[EXERCISE DIRECTIONS]
Copy each line of the listing below exactly.

[PROVIDED INFORMATION]
First-principles data

Formula & Space group & Case & Method & Remark & Result \\
\hline
Cd4Zn2S3Te3 & P3m1, #156 & mercury incorporated on the cadmium sublattice (site 2 of 4), 1 in 12 & r2SCAN & - & cell parameter a 4.296 Å; c-axis lattice parameter 21.02 Å; ⟨dNN⟩ (dopant site, 4-fold coordination) 2.673 Å; ΔV_atom/V_atom 0.145 % \\
Sr3InAlSi2 & Imm2, #44 & (010) facet, 11.9 Å film & LDA & - & electron work function 2.50 eV \\
Ti2TaNi & P4/mmm, #123 & (110) facet, 6.3 Å film & r2SCAN & - & D(E) averaged from about 0.2 eV below to about 0.2 eV above EF 1.224 states/eV per atom \\
Ag2Te3 & Immm, #71 & (001) facet, 14.9 Å film & r2SCAN & - & mean nearest-neighbour (NN) spacing 2.786 Å; film thickness (nucleus to nucleus) 13.99 Å; closest atom–atom distance 2.732 Å \\
RhCoHgGa & F-43m, #216 & - & r2SCAN & - & net spin moment 0.38 Bohr magnetons per atom \\
Sr2Bi2O2Se3 & C2/m, #12 & (010) facet, 4.1 Å film & PET-OMAD-S (machine-learned potential) & - & E_surf 0.44 J m-2 \\
epsilon-Fe5Al8 & - & - & PBEsol & - & heat of formation -0.29 eV/atom \\
MAX-phase Ti2GaC & - & (10-10) facet, 7.9 Å film & LDA & doubtful & D(E) averaged from about 0.2 eV below to about 0.2 eV above EF 0.674 states/eV per atom \\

Simulation summary

G0W0+BSE predicts that trigonal CaS3Sr2 [P-3m1] has an index of refraction n at a wavelength of 589 nm accounting for electron-hole attraction of 2.242.
HSE06+BSE predicts that Mg4SSe2Te [P-4m2] has an index of refraction n at a wavelength of 589 nm accounting for electron-hole attraction of 2.480.
HSE06+BSE predicts that δ-NOTa (-4.5% biaxial strain in the (001) plane, other dimensions held) has an index of refraction n at a wavelength of 589 nm accounting for electron-hole attraction of 2.759.
Experimentally, TlCl (Pm-3m) has a refractive index of 2.136 (n_infinity, electronic long-wavelength limit). HSE06+BSE predicts that orthorhombic thallium monochloride [Cmcm] has an index of refraction n at a wavelength of 589 nm accounting for electron-hole attraction of 2.625.
G0W0+BSE gives trigonal C6GeSi5 [P31m] an index of refraction n at a wavelength of 589 nm accounting for electron-hole attraction of 2.671.
In the lab, unstrained ZrO2 (baddeleyite, P21/c) shows a refractive index of 2.2 (at 589 nm). G0W0+BSE predicts that m-zirconium(IV) oxide (-2.4% uniaxial strain along [010]) has an index of refraction n at a wavelength of 589 nm accounting for electron-hole attraction of 2.252.
HSE06+BSE gives monoclinic ordered MgBr0.5I1.5 [Pm] (+3% uniaxial strain along [010]) an index of refraction n at a wavelength of 589 nm accounting for electron-hole attraction of 2.209.
G0W0+BSE gives orthorhombic ordered Ga0.25Al0.75N [Amm2] (-1% uniaxial strain along [100]) an index of refraction n at a wavelength of 589 nm accounting for electron-hole attraction of 2.224.
HSE06+BSE predicts that chalcopyrite-type CuN2P (+1.6% uniaxial strain along [001]) has an index of refraction n at a wavelength of 589 nm accounting for electron-hole attraction of 2.421.
HSE06+BSE predicts that HfZrO4 [I41/a] has an index of refraction n at a wavelength of 589 nm accounting for electron-hole attraction of 2.268.
HSE06+BSE gives SrHfO3 [R-3] (-1% biaxial strain in the (0001) plane) an index of refraction n at a wavelength of 589 nm accounting for electron-hole attraction of 2.003.
HSE06+BSE predicts that cubic ordered Mg0.75Cd0.25S [P-43m] has an index of refraction n at a wavelength of 589 nm accounting for electron-hole attraction of 2.312.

[WORKED SOLUTION]
First-principles data

Formula & Space group & Case & Method & Remark & Result \\
\hline
Cd4Zn2S3Te3 & P3m1, #156 & mercury incorporated on the cadmium sublattice (site 2 of 4), 1 in 12 & r2SCAN & - & cell parameter a 4.296 Å; c-axis lattice parameter 21.02 Å; ⟨dNN⟩ (dopant site, 4-fold coordination) 2.673 Å; ΔV_atom/V_atom 0.145 % \\
Sr3InAlSi2 & Imm2, #44 & (010) facet, 11.9 Å film & LDA & - & electron work function 2.50 eV \\
Ti2TaNi & P4/mmm, #123 & (110) facet, 6.3 Å film & r2SCAN & - & D(E) averaged from about 0.2 eV below to about 0.2 eV above EF 1.224 states/eV per atom \\
Ag2Te3 & Immm, #71 & (001) facet, 14.9 Å film & r2SCAN & - & mean nearest-neighbour (NN) spacing 2.786 Å; film thickness (nucleus to nucleus) 13.99 Å; closest atom–atom distance 2.732 Å \\
RhCoHgGa & F-43m, #216 & - & r2SCAN & - & net spin moment 0.38 Bohr magnetons per atom \\
Sr2Bi2O2Se3 & C2/m, #12 & (010) facet, 4.1 Å film & PET-OMAD-S (machine-learned potential) & - & E_surf 0.44 J m-2 \\
epsilon-Fe5Al8 & - & - & PBEsol & - & heat of formation -0.29 eV/atom \\
MAX-phase Ti2GaC & - & (10-10) facet, 7.9 Å film & LDA & doubtful & D(E) averaged from about 0.2 eV below to about 0.2 eV above EF 0.674 states/eV per atom \\

Simulation summary

G0W0+BSE predicts that trigonal CaS3Sr2 [P-3m1] has an index of refraction n at a wavelength of 589 nm accounting for electron-hole attraction of 2.242.
HSE06+BSE predicts that Mg4SSe2Te [P-4m2] has an index of refraction n at a wavelength of 589 nm accounting for electron-hole attraction of 2.480.
HSE06+BSE predicts that δ-NOTa (-4.5% biaxial strain in the (001) plane, other dimensions held) has an index of refraction n at a wavelength of 589 nm accounting for electron-hole attraction of 2.759.
Experimentally, TlCl (Pm-3m) has a refractive index of 2.136 (n_infinity, electronic long-wavelength limit). HSE06+BSE predicts that orthorhombic thallium monochloride [Cmcm] has an index of refraction n at a wavelength of 589 nm accounting for electron-hole attraction of 2.625.
G0W0+BSE gives trigonal C6GeSi5 [P31m] an index of refraction n at a wavelength of 589 nm accounting for electron-hole attraction of 2.671.
In the lab, unstrained ZrO2 (baddeleyite, P21/c) shows a refractive index of 2.2 (at 589 nm). G0W0+BSE predicts that m-zirconium(IV) oxide (-2.4% uniaxial strain along [010]) has an index of refraction n at a wavelength of 589 nm accounting for electron-hole attraction of 2.252.
HSE06+BSE gives monoclinic ordered MgBr0.5I1.5 [Pm] (+3% uniaxial strain along [010]) an index of refraction n at a wavelength of 589 nm accounting for electron-hole attraction of 2.209.
G0W0+BSE gives orthorhombic ordered Ga0.25Al0.75N [Amm2] (-1% uniaxial strain along [100]) an index of refraction n at a wavelength of 589 nm accounting for electron-hole attraction of 2.224.
HSE06+BSE predicts that chalcopyrite-type CuN2P (+1.6% uniaxial strain along [001]) has an index of refraction n at a wavelength of 589 nm accounting for electron-hole attraction of 2.421.
HSE06+BSE predicts that HfZrO4 [I41/a] has an index of refraction n at a wavelength of 589 nm accounting for electron-hole attraction of 2.268.
HSE06+BSE gives SrHfO3 [R-3] (-1% biaxial strain in the (0001) plane) an index of refraction n at a wavelength of 589 nm accounting for electron-hole attraction of 2.003.
HSE06+BSE predicts that cubic ordered Mg0.75Cd0.25S [P-43m] has an index of refraction n at a wavelength of 589 nm accounting for electron-hole attraction of 2.312.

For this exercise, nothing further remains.